» **THE TASK**
Your reply must consist of the data below, reproduced character for character.

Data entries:
At the ML-DFT-r2SCAN level, RhPt12Ga3 in P4/mmm shows a modulus of elasticity in shear of 74 GPa.
At the ML-r²SCAN+rVV10 level, BrInS (001) in P212121, no. 19 shows a VBM depth below vacuum of 7.3 eV.
According to ML-r²SCAN+rVV10, AgCa4N (130) in P4/m, no. 83 has a surface energy of 0.7 J m-2.
According to ML-r²SCAN+rVV10 with HSE06 band edges, the 1T-TaSe2/GaTe monolayer contact (remark: this method failed a lab check) has a φBn of 1.3 eV.
According to ML-DFT-HSE06, BaBiInO4 in Pca21, no. 29 has an ε_inf of 4.4.
At the ML-DFT-r2SCAN level, AgCrIr2 (100) in C2/m, no. 12 shows a surface energy of 1.7 J m-2.
According to ML-DFT-HSE06, melt-quenched amorphous La0.53Al0.33Si0.14O1.57 (remark: a learned potential made the glass) has an estimated gap with tail states of 5.3 eV.
According to ML-DFT-r2SCAN, K4BeGe3Te9As4 in P63/mmc has an ε(0) of 16.
At the ML-DFT-r2SCAN level, CaMn4P12 (100) in Im-3, no. 204 shows a workfunction of 4.7 eV.
At the ML-GW (G0W0@r²SCAN) level, Ba3CaSi2O8 in P-3m1 shows an estimated band-gap energy of 7.6 eV.
At the ML model of the study of adsorption in HSE06+D4 (starting from r²SCAN's structures) level, Mo5N2 (100) in C2/c, no. 15 shows an E_ads(Cl) from HSE06+D4 of -2.0 eV.
According to ML-DFT-r2SCAN, amorphous Zr74Ge22Ta4 (remark: a learned potential made the glass) has a ΔEf of -0.3 eV atom⁻¹.
At the ML-r²SCANh level, InLiMg2Sb4 in Pc, no. 7 shows an ε_inf of 13.
At the ML-r²SCAN+rVV10 level, R-3 La4Ti3O12(10-14) on P6/mmm AlB2(0001) (remark: this method failed a lab check) shows a work of separation of 1.6 J m-2.
According to ML-DFT-r2SCAN, Pt4SiSr2Zn3 in Cm, no. 8 has an estimated band-gap energy of 0.0 eV.
According to ML-r²SCAN+rVV10, Pt(001) on SrF2(111) (fluorite structure) (remark: this method failed a lab check) has a work of separation of 0.6 J m-2.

» **EXERCISE RESPONSE**
At the ML-DFT-r2SCAN level, RhPt12Ga3 in P4/mmm shows a modulus of elasticity in shear of 74 GPa.
At the ML-r²SCAN+rVV10 level, BrInS (001) in P212121, no. 19 shows a VBM depth below vacuum of 7.3 eV.
According to ML-r²SCAN+rVV10, AgCa4N (130) in P4/m, no. 83 has a surface energy of 0.7 J m-2.
According to ML-r²SCAN+rVV10 with HSE06 band edges, the 1T-TaSe2/GaTe monolayer contact (remark: this method failed a lab check) has a φBn of 1.3 eV.
According to ML-DFT-HSE06, BaBiInO4 in Pca21, no. 29 has an ε_inf of 4.4.
At the ML-DFT-r2SCAN level, AgCrIr2 (100) in C2/m, no. 12 shows a surface energy of 1.7 J m-2.
According to ML-DFT-HSE06, melt-quenched amorphous La0.53Al0.33Si0.14O1.57 (remark: a learned potential made the glass) has an estimated gap with tail states of 5.3 eV.
According to ML-DFT-r2SCAN, K4BeGe3Te9As4 in P63/mmc has an ε(0) of 16.
At the ML-DFT-r2SCAN level, CaMn4P12 (100) in Im-3, no. 204 shows a workfunction of 4.7 eV.
At the ML-GW (G0W0@r²SCAN) level, Ba3CaSi2O8 in P-3m1 shows an estimated band-gap energy of 7.6 eV.
At the ML model of the study of adsorption in HSE06+D4 (starting from r²SCAN's structures) level, Mo5N2 (100) in C2/c, no. 15 shows an E_ads(Cl) from HSE06+D4 of -2.0 eV.
According to ML-DFT-r2SCAN, amorphous Zr74Ge22Ta4 (remark: a learned potential made the glass) has a ΔEf of -0.3 eV atom⁻¹.
At the ML-r²SCANh level, InLiMg2Sb4 in Pc, no. 7 shows an ε_inf of 13.
At the ML-r²SCAN+rVV10 level, R-3 La4Ti3O12(10-14) on P6/mmm AlB2(0001) (remark: this method failed a lab check) shows a work of separation of 1.6 J m-2.
According to ML-DFT-r2SCAN, Pt4SiSr2Zn3 in Cm, no. 8 has an estimated band-gap energy of 0.0 eV.
According to ML-r²SCAN+rVV10, Pt(001) on SrF2(111) (fluorite structure) (remark: this method failed a lab check) has a work of separation of 0.6 J m-2.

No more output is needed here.